Exercise description:
Set down exactly the lines from the one containing "Al 8.745 2.524 21.423" through the last line of the data below, and no others.

Entries shown:
= = =
Al 6.556 8.831 14.277
Al 10.927 8.83 14.276
Al -0.001 12.616 14.276
Sb 10.928 -6.308 16.962
Sb 4.371 -2.524 16.961
Sb 8.735 -2.52 16.956
Sb 2.186 1.261 16.963
Sb 6.557 1.262 16.962
Sb 10.927 1.261 16.963
Sb 0 5.046 16.961
Sb 4.372 5.046 16.962
Sb 8.748 5.05 16.956
Sb 2.186 8.824 16.956
Sb 6.557 8.831 16.964
Sb 0.001 12.616 16.961
Al 10.92 -3.781 17.843
Al 6.564 3.789 17.843
Al 2.186 11.346 17.842
Al 6.555 -3.785 17.856
Al 0.001 -0.001 17.857
Al 4.372 0 17.857
Al 8.741 0.001 17.856
Al 2.186 3.785 17.857
Al 10.929 3.785 17.856
Al 0 7.568 17.856
Al 4.372 7.568 17.856
Al 8.743 7.571 17.857
Sb 6.554 -3.785 20.532
Sb 10.913 -3.778 20.514
Sb 0 0 20.532
Sb 4.372 -0.001 20.532
Sb 8.739 0.001 20.531
Sb 2.186 3.786 20.532
Sb 6.571 3.793 20.514
Sb 10.929 3.786 20.531
Sb -0.001 7.567 20.532
Sb 4.371 7.567 20.532
Sb 8.744 7.572 20.532
Sb 2.185 11.338 20.513
Al 8.738 -5.045 21.423
Al 13.096 -5.037 21.397
Al 6.556 -1.262 21.425
Al 10.924 -1.26 21.423
Al 4.388 2.533 21.396
Al 8.745 2.524 21.423
Al 2.186 6.308 21.425
Al 6.559 6.311 21.423
Al 10.928 6.308 21.425
Al 0 10.09 21.423
Al 4.371 10.09 21.423
Al 2.185 13.859 21.396
Sb 13.012 -4.988 24.059
Sb 6.553 -1.26 24.101
Sb 10.911 -1.25 24.1
Sb 8.759 2.531 24.1
Sb 13.108 2.505 24.1
Sb 4.472 2.582 24.058
Sb 2.185 6.306 24.102
Sb 6.571 6.319 24.1
Sb 10.93 6.31 24.101
Sb 4.374 10.075 24.1
Sb 8.724 10.099 24.1
Sb 2.186 13.763 24.059
Al 8.736 -2.521 24.998
Al 13.096 -2.498 24.997
In 2.187 1.263 25
Al 6.586 1.263 24.997
Al 10.927 1.262 24.998
Al 8.747 5.05 24.998
Al 13.099 5.021 24.996
Al 4.386 5.072 24.996
Al 2.185 8.827 24.998
Al 6.556 8.831 24.998
Al 10.898 8.833 24.996
Al 4.385 12.59 24.996
Sb 10.927 -6.307 27.673
Sb 4.37 -2.523 27.673
Sb 8.74 -2.523 27.674
Sb 6.557 1.263 27.674
Sb 10.926 1.262 27.675
Sb -0.001 5.046 27.673
Sb 4.372 5.047 27.673
Sb 8.742 5.047 27.674
Sb 2.185 8.832 27.674
Sb 6.556 8.832 27.675
Sb 0.001 12.617 27.673
Sb 2.185 1.262 27.801
Al 6.555 -3.784 28.567
Al 10.926 -3.784 28.565
Al 8.741 0 28.566
Al 6.557 3.786 28.566
Al 10.927 3.786 28.567
Al 0 7.57 28.566
Al 4.37 7.57 28.566
Al 8.742 7.571 28.566
Al 2.186 11.355 28.565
= = =
Reply to the task:
Al 8.745 2.524 21.423
Al 2.186 6.308 21.425
Al 6.559 6.311 21.423
Al 10.928 6.308 21.425
Al 0 10.09 21.423
Al 4.371 10.09 21.423
Al 2.185 13.859 21.396
Sb 13.012 -4.988 24.059
Sb 6.553 -1.26 24.101
Sb 10.911 -1.25 24.1
Sb 8.759 2.531 24.1
Sb 13.108 2.505 24.1
Sb 4.472 2.582 24.058
Sb 2.185 6.306 24.102
Sb 6.571 6.319 24.1
Sb 10.93 6.31 24.101
Sb 4.374 10.075 24.1
Sb 8.724 10.099 24.1
Sb 2.186 13.763 24.059
Al 8.736 -2.521 24.998
Al 13.096 -2.498 24.997
In 2.187 1.263 25
Al 6.586 1.263 24.997
Al 10.927 1.262 24.998
Al 8.747 5.05 24.998
Al 13.099 5.021 24.996
Al 4.386 5.072 24.996
Al 2.185 8.827 24.998
Al 6.556 8.831 24.998
Al 10.898 8.833 24.996
Al 4.385 12.59 24.996
Sb 10.927 -6.307 27.673
Sb 4.37 -2.523 27.673
Sb 8.74 -2.523 27.674
Sb 6.557 1.263 27.674
Sb 10.926 1.262 27.675
Sb -0.001 5.046 27.673
Sb 4.372 5.047 27.673
Sb 8.742 5.047 27.674
Sb 2.185 8.832 27.674
Sb 6.556 8.832 27.675
Sb 0.001 12.617 27.673
Sb 2.185 1.262 27.801
Al 6.555 -3.784 28.567
Al 10.926 -3.784 28.565
Al 8.741 0 28.566
Al 6.557 3.786 28.566
Al 10.927 3.786 28.567
Al 0 7.57 28.566
Al 4.37 7.57 28.566
Al 8.742 7.571 28.566
Al 2.186 11.355 28.565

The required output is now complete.